### ACTIVITY
Write out exactly the line containing "GAM gives tetragonal" along with each line that follows it in the records below, and no others.

(Stored data entries)
optB86b-vdW run on Al₆N₅As (space group No. 8) finished: average DOS within approximately ±0.4 eV of the Fermi level = 0.028 states/eV per atom
PBEsol run on TiSn3Se8 (space group Cmmm), at 1 GPa (remark: doubtful: the cells may differ in a second way, such as a distortion that only some of them made, so their differences needn't come from the stated change) finished: average DOS within approximately ±0.4 eV of the Fermi level = 0.466 states/eV per atom
PBE run on Ru₂Cu₅Al₅ (space group No. 146), -1% biaxial strain in the (0001) plane finished: average DOS within approximately ±0.4 eV of the Fermi level = 0.436 states/eV per atom, energy difference ΔE with respect to the unstrained lattice = 2.221 meV/atom, average of the two in-plane principal stresses (tension taken as positive) = -2.601 GPa
LDA run on CrMoN₂ (space group No. 164), P-3m1 order with 62% unlike pairs (remark: doubtful: the cells may differ in a second way, such as a distortion that only some of them made, so their differences needn't come from the stated change) finished: average DOS within approximately ±0.4 eV of the Fermi level = 0.602 states/eV per atom, E − E(Cc ordering) = -2.615 meV/atom
PBE run on ZrGe (space group Cmcm) finished: average DOS within approximately ±0.4 eV of the Fermi level = 0.406 states/eV per atom
PBEsol run on ordered Sn₀.₄₃₇₅Ge₀.₁₈₇₅Si₀.₃₇₅ (space group No. 6), +3% biaxial strain in the (010) plane, other dimensions held finished: average DOS within approximately ±0.4 eV of the Fermi level = 0.199 states/eV per atom, energy difference ΔE with respect to the unstrained lattice = 18.79 meV/atom, average of the two in-plane principal stresses (tension taken as positive) = 3.688 GPa
AM05 run on TiCoRu3Si10 (space group R3m), on the lattice of TiCoNi3Si10 finished: average DOS within approximately ±0.4 eV of the Fermi level = 0.451 states/eV per atom
r²SCAN run on ordered Sn₀.₂₅Si₀.₂₅Ge₀.₅ (space group No. 8), Cm order with 44% unlike pairs finished: average DOS within approximately ±0.4 eV of the Fermi level = 0.053 states/eV per atom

Calculated properties

Compound & Theory & Remark & Forward reaction barrier relative to the local minimum directly before the TS [eV] & Reverse reaction barrier, E$_{b}$,rev, from the minimum reached by downhill relaxation from the TS to the product side [eV] \\
\hline
Mo(CH$_{3}$)Cl* dissociation to Mo(CH$_{3}$)* + Cl* at the (321) surface of molybdenum & non-spin-polarized r²SCAN+rVV10//rev-vdW-DF2 & the same calculation in rev-vdW-DF2 missed its lab check; these minima needn't be the lowest & 0.057 & 0.060 \\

GAM gives tetragonal Na₂InNbO₄ (sodium indium niobium oxide) [I4̄2m] (remark: doubtful: it relaxed to a cell whose proportions differ from the given one's by over 8%) a harmonic average of the effective mass of holes over crystal directions of 2.236 m_0.

HISS predicts that FeGa2Te4 [P-42m] (remark: not the ground state) has a total magnetic moment per atom of 0.57 μB/atom.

### RESPONSE TO THE TASK
GAM gives tetragonal Na₂InNbO₄ (sodium indium niobium oxide) [I4̄2m] (remark: doubtful: it relaxed to a cell whose proportions differ from the given one's by over 8%) a harmonic average of the effective mass of holes over crystal directions of 2.236 m_0.

HISS predicts that FeGa2Te4 [P-42m] (remark: not the ground state) has a total magnetic moment per atom of 0.57 μB/atom.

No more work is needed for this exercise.